§ WHAT THE TASK REQUIRES: In the records below, take the line containing "They can include" and reproduce it and every subsequent line exactly, adding nothing.

::: INFORMATION PROVIDED

Relaxed structures from a DFT study of an O vacancy near the interface of orthorhombic Hf0.5Zr0.5O2(100) on amorphous SiO2

They can include metastable forms and reference structures, such as a clean host or a free molecule. Learned potentials proposed many of the starting structures, and made any amorphous part.

A periodic cell (Hf25O173Si37Zr25, charge -2), relaxed in HSE06:
260
Lattice="11.3069 0 0 0.0483 11.343 0 0 0 25.8547" pbc="T T T"
O 9.698 7.967 0.03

::::::

§ THE COMPLETED TASK:
They can include metastable forms and reference structures, such as a clean host or a free molecule. Learned potentials proposed many of the starting structures, and made any amorphous part.

A periodic cell (Hf25O173Si37Zr25, charge -2), relaxed in HSE06:
260
Lattice="11.3069 0 0 0.0483 11.343 0 0 0 25.8547" pbc="T T T"
O 9.698 7.967 0.03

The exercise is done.